● WHAT TO DO:
Your job with the data below is to output exactly the lines from the one holding "Relaxed structures: YHAt2" down to the one holding "YHAt2 (P63/mmc), relaxed in r2SCAN+D3(BJ)", both included, and no others.

● AVAILABLE RECORDS:
☆ ☆ ☆ ☆ ☆ ☆ ☆

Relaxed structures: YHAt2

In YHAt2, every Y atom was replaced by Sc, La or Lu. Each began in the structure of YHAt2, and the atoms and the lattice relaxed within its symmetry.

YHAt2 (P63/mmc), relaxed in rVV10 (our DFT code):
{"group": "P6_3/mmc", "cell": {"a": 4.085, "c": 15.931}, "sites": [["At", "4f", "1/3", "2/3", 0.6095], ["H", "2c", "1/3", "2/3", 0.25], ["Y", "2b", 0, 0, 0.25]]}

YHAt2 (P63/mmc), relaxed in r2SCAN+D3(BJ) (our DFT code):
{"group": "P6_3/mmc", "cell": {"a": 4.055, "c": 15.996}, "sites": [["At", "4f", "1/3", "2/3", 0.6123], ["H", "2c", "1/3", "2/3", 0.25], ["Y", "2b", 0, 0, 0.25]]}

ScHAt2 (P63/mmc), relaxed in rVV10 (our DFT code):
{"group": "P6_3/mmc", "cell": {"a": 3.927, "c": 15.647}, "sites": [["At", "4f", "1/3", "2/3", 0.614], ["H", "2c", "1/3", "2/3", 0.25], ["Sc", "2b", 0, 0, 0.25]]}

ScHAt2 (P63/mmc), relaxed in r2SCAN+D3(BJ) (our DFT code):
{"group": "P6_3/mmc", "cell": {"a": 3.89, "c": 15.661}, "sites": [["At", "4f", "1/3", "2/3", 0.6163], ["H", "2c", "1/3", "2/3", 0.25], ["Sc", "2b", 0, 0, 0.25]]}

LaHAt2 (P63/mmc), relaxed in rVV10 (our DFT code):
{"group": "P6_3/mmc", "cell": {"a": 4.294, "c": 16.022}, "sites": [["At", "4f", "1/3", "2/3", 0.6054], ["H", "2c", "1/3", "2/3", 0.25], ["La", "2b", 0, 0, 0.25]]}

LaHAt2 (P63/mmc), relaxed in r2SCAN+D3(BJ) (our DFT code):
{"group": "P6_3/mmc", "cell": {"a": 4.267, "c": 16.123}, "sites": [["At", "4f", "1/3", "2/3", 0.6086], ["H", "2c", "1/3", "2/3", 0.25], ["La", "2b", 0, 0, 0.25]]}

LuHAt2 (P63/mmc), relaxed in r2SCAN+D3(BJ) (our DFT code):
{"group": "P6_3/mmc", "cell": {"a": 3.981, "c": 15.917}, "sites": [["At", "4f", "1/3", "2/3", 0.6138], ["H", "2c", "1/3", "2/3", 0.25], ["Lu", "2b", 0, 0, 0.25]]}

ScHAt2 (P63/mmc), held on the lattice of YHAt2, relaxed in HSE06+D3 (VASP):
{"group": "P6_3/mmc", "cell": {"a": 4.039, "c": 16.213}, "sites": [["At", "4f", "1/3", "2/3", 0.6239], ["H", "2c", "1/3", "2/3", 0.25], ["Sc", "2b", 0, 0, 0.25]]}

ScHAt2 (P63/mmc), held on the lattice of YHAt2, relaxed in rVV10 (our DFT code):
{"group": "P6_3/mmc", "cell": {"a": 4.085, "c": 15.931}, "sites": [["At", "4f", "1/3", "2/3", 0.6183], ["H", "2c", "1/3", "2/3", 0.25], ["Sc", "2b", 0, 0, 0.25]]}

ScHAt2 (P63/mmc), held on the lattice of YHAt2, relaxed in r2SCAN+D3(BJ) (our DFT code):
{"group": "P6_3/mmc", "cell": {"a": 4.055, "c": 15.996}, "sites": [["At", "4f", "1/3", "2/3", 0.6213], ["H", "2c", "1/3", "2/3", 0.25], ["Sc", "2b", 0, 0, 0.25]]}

☆ ☆ ☆ ☆ ☆ ☆ ☆

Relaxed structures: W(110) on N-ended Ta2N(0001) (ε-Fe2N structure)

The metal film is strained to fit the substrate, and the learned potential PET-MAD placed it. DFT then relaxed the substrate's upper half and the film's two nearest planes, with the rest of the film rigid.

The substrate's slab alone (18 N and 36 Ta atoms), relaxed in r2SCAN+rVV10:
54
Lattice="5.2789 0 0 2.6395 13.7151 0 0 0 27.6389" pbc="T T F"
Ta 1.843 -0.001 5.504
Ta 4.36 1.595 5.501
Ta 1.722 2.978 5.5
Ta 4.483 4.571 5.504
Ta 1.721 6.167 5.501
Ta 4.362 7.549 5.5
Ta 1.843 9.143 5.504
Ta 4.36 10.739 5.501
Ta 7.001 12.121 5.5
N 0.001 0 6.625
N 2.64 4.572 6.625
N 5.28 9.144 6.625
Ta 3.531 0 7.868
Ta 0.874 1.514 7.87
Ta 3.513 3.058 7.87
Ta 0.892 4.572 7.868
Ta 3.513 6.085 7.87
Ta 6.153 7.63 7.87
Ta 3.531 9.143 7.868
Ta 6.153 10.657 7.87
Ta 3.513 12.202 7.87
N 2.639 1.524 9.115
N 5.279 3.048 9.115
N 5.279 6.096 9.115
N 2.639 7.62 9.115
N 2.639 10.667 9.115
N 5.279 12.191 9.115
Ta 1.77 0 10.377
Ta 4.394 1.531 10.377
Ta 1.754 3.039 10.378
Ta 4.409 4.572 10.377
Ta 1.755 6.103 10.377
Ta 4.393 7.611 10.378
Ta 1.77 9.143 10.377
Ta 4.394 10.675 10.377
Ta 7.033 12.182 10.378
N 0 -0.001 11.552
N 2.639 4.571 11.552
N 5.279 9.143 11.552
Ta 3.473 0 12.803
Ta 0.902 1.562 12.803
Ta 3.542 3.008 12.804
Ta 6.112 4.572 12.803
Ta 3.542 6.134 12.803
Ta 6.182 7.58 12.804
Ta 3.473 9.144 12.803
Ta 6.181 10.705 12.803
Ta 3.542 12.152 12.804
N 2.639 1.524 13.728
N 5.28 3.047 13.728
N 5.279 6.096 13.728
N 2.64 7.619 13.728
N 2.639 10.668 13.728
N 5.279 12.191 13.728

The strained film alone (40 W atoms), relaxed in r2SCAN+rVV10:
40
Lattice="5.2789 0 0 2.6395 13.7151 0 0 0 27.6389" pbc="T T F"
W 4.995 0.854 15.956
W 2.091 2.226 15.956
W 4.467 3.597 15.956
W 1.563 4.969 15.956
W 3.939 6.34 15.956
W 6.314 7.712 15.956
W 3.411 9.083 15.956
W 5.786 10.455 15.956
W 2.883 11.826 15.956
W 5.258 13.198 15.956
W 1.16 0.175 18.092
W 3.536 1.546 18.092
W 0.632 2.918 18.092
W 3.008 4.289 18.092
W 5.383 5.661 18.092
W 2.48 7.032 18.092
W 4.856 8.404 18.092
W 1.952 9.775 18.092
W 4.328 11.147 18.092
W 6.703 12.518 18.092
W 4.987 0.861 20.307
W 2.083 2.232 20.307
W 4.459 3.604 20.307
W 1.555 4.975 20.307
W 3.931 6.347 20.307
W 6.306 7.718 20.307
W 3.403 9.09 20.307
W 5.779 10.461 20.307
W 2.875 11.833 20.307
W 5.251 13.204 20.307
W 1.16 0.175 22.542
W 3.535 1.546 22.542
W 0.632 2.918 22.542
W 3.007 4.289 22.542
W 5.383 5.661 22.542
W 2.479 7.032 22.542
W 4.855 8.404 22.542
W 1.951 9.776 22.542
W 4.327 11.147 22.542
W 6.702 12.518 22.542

☆ ☆ ☆ ☆ ☆ ☆ ☆

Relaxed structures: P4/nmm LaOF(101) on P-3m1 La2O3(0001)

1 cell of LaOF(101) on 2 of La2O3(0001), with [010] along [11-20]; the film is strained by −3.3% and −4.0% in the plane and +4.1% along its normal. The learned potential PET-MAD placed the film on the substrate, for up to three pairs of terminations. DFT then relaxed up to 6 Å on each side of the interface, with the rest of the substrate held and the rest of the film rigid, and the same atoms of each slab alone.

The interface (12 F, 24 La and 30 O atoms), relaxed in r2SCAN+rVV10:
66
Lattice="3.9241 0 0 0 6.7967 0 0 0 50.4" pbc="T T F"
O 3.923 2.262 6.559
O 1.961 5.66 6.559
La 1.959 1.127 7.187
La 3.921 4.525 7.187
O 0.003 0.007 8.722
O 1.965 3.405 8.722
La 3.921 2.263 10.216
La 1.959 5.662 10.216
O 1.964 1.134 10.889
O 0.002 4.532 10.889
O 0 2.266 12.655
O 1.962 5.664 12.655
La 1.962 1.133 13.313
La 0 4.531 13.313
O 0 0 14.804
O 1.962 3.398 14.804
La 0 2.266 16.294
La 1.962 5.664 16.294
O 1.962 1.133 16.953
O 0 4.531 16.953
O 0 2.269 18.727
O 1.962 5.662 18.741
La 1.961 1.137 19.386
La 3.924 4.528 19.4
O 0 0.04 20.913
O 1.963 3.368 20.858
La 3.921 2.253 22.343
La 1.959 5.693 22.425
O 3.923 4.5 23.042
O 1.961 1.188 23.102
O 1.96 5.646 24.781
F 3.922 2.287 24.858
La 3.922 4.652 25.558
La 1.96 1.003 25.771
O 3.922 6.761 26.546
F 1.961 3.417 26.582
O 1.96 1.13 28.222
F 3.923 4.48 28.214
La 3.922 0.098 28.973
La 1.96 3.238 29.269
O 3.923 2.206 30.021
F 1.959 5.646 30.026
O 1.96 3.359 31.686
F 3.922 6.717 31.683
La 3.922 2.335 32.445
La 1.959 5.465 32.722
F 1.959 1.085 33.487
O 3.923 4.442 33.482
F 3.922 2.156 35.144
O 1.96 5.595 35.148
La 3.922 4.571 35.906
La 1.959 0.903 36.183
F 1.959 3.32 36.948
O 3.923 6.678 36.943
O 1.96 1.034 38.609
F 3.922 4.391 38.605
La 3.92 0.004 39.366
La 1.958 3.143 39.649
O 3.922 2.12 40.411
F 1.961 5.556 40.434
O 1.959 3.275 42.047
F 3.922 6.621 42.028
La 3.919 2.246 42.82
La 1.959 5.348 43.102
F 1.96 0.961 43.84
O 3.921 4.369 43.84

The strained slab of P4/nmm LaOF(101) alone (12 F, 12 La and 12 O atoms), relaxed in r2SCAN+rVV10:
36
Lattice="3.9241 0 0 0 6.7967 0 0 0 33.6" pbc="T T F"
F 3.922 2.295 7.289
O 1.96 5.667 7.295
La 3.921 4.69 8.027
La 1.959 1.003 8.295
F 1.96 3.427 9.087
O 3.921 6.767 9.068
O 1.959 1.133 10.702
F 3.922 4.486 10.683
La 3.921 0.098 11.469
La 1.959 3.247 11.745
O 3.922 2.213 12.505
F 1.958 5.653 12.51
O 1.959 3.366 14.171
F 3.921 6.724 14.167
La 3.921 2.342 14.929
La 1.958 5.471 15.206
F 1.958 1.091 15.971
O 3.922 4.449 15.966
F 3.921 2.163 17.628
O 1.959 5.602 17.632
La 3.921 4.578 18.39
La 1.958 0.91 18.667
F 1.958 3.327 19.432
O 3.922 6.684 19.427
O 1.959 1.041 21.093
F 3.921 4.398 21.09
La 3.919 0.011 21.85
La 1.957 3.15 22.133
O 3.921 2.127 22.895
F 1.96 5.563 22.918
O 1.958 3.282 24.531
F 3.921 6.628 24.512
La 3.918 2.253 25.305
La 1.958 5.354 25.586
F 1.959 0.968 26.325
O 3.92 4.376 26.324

☆ ☆ ☆ ☆ ☆ ☆ ☆

● WRITTEN RESPONSE:
Relaxed structures: YHAt2

In YHAt2, every Y atom was replaced by Sc, La or Lu. Each began in the structure of YHAt2, and the atoms and the lattice relaxed within its symmetry.

YHAt2 (P63/mmc), relaxed in rVV10 (our DFT code):
{"group": "P6_3/mmc", "cell": {"a": 4.085, "c": 15.931}, "sites": [["At", "4f", "1/3", "2/3", 0.6095], ["H", "2c", "1/3", "2/3", 0.25], ["Y", "2b", 0, 0, 0.25]]}

YHAt2 (P63/mmc), relaxed in r2SCAN+D3(BJ) (our DFT code):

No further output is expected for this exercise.